Exercise instructions :: How do the records below read from their first line through the line containing "imaginary frequencies) 56.69"? Write those lines out exactly.

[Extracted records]
= Beginning of Section =
compound  space group  case  theory  remark  result  measured
PtCu5Ti4  P3m1  -  MACE-MPA-0 (machine-learned potential)  -  frequency of the lowest Γ-point optical mode (negative values denote imaginary frequencies) 28.09 cm⁻¹  -
C22H18N2O2S4  P21/c  -  r2SCAN+D3(BJ)  -  frequency of the lowest Γ-point optical mode (negative values denote imaginary frequencies) 24.95 cm⁻¹  -
SrPt4Sn  F-43m  -  BEEF-vdW  -  frequency of the lowest Γ-point optical mode (negative values denote imaginary frequencies) 28.05 cm⁻¹  -
AuRhO2  R-3m  -  BLYP  -  frequency of the lowest Γ-point optical mode (negative values denote imaginary frequencies) 96.41 cm⁻¹  -
V4CoSe8  C2/m  -  PET-OMat-S (machine-learned potential)  -  frequency of the lowest Γ-point optical mode (negative values denote imaginary frequencies) 58.10 cm⁻¹  -
Cd2HgS2Te  I-4m2  -  Stillinger-Weber (force field)  -  frequency of the lowest Γ-point optical mode (negative values denote imaginary frequencies) 70.19 cm⁻¹  -
cesium uranyl tetrachloride (Cs2UO2Cl4)  C2/m  -  r2SCAN+D4  -  frequency of the lowest Γ-point optical mode (negative values denote imaginary frequencies) 38.32 cm⁻¹; orientationally averaged electronic relative permittivity ε_r,∞ 2.806; orientationally averaged refractive index in the long-wavelength limit 1.675  refractive index = 1.695 (at 589 nm, greatest principal value)
tungsten bronze K2LaNb5O15  -  -  r²SCAN  -  frequency of the lowest Γ-point optical mode (negative values denote imaginary frequencies) -209.4 cm⁻¹; orientationally averaged electronic relative permittivity ε_r,∞ 5.405; orientationally averaged refractive index in the long-wavelength limit 2.325; birefringence Δn (n_e − n_o) 0.054  -
TaIrCu4  F-43m  -  GGA-PBEsol  -  frequency of the lowest Γ-point optical mode (negative values denote imaginary frequencies) 96.92 cm⁻¹  -
BaSrMg4O6  C2/m  -  PET-OMat-S (machine-learned potential)  -  frequency of the lowest Γ-point optical mode (negative values denote imaginary frequencies) 56.69 cm⁻¹  -
HfFeRhTl  F-43m  -  GGA-PBEsol  -  frequency of the lowest Γ-point optical mode (negative values denote imaginary frequencies) 137.4 cm⁻¹  -
Co2PdNi4  I4mm  -  EAM (force field)  -  frequency of the lowest Γ-point optical mode (negative values denote imaginary frequencies) 81.23 cm⁻¹  -
Fe4PtPdNi2  Cmmm  -  DFT-LDA  -  frequency of the lowest Γ-point optical mode (negative values denote imaginary frequencies) 126.8 cm⁻¹  -
UWN4  P4/mmm  -  r²SCAN  -  frequency of the lowest Γ-point optical mode (negative values denote imaginary frequencies) -449.8 cm⁻¹  -
Zn2Sc2S2Se3  P-3m1  -  rev-vdW-DF2  -  frequency of the lowest Γ-point optical mode (negative values denote imaginary frequencies) -77.74 cm⁻¹  -
Fe2Pt7  Fmmm  -  r²SCAN  -  frequency of the lowest Γ-point optical mode (negative values denote imaginary frequencies) 81.30 cm⁻¹  -
Ru5Ni2Si2Ge2  P3m1  -  MACE-MPA-0 (machine-learned potential)  -  frequency of the lowest Γ-point optical mode (negative values denote imaginary frequencies) 55.21 cm⁻¹  -
MnVRh10  Imm2  -  SevenNet-0 (machine-learned potential)  not the ground state  frequency of the lowest Γ-point optical mode (negative values denote imaginary frequencies) 90.93 cm⁻¹  -
Sc2GeO5  C2/c  +1% [010] uniaxial strain  r²SCAN  -  frequency of the lowest Γ-point optical mode (negative values denote imaginary frequencies) 99.43 cm⁻¹; orientationally averaged electronic relative permittivity ε_r,∞ 3.672; orientationally averaged refractive index in the long-wavelength limit 1.916  -
In5PAs3Sb  Imm2  -  PET-OMAD-S (machine-learned potential)  -  frequency of the lowest Γ-point optical mode (negative values denote imaginary frequencies) 36.33 cm⁻¹  -
TaCo4Al3  I4/mmm  -  SevenNet-l3i5 (machine-learned potential)  -  frequency of the lowest Γ-point optical mode (negative values denote imaginary frequencies) 118.6 cm⁻¹  -
Pt2VTeSe5  Cm  -  MACE-MPA-0 (machine-learned potential)  -  frequency of the lowest Γ-point optical mode (negative values denote imaginary frequencies) 48.10 cm⁻¹  -
CaGdPTe  R3m  -  r²SCAN  -  frequency of the lowest Γ-point optical mode (negative values denote imaginary frequencies) 95.03 cm⁻¹  -
C10H12O8  P-1  -  PET-OMat-S+D3(BJ) (machine-learned potential)  -  frequency of the lowest Γ-point optical mode (negative values denote imaginary frequencies) 53.99 cm⁻¹  -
= End of Section =
Answer to the problem ::
compound  space group  case  theory  remark  result  measured
PtCu5Ti4  P3m1  -  MACE-MPA-0 (machine-learned potential)  -  frequency of the lowest Γ-point optical mode (negative values denote imaginary frequencies) 28.09 cm⁻¹  -
C22H18N2O2S4  P21/c  -  r2SCAN+D3(BJ)  -  frequency of the lowest Γ-point optical mode (negative values denote imaginary frequencies) 24.95 cm⁻¹  -
SrPt4Sn  F-43m  -  BEEF-vdW  -  frequency of the lowest Γ-point optical mode (negative values denote imaginary frequencies) 28.05 cm⁻¹  -
AuRhO2  R-3m  -  BLYP  -  frequency of the lowest Γ-point optical mode (negative values denote imaginary frequencies) 96.41 cm⁻¹  -
V4CoSe8  C2/m  -  PET-OMat-S (machine-learned potential)  -  frequency of the lowest Γ-point optical mode (negative values denote imaginary frequencies) 58.10 cm⁻¹  -
Cd2HgS2Te  I-4m2  -  Stillinger-Weber (force field)  -  frequency of the lowest Γ-point optical mode (negative values denote imaginary frequencies) 70.19 cm⁻¹  -
cesium uranyl tetrachloride (Cs2UO2Cl4)  C2/m  -  r2SCAN+D4  -  frequency of the lowest Γ-point optical mode (negative values denote imaginary frequencies) 38.32 cm⁻¹; orientationally averaged electronic relative permittivity ε_r,∞ 2.806; orientationally averaged refractive index in the long-wavelength limit 1.675  refractive index = 1.695 (at 589 nm, greatest principal value)
tungsten bronze K2LaNb5O15  -  -  r²SCAN  -  frequency of the lowest Γ-point optical mode (negative values denote imaginary frequencies) -209.4 cm⁻¹; orientationally averaged electronic relative permittivity ε_r,∞ 5.405; orientationally averaged refractive index in the long-wavelength limit 2.325; birefringence Δn (n_e − n_o) 0.054  -
TaIrCu4  F-43m  -  GGA-PBEsol  -  frequency of the lowest Γ-point optical mode (negative values denote imaginary frequencies) 96.92 cm⁻¹  -
BaSrMg4O6  C2/m  -  PET-OMat-S (machine-learned potential)  -  frequency of the lowest Γ-point optical mode (negative values denote imaginary frequencies) 56.69 cm⁻¹  -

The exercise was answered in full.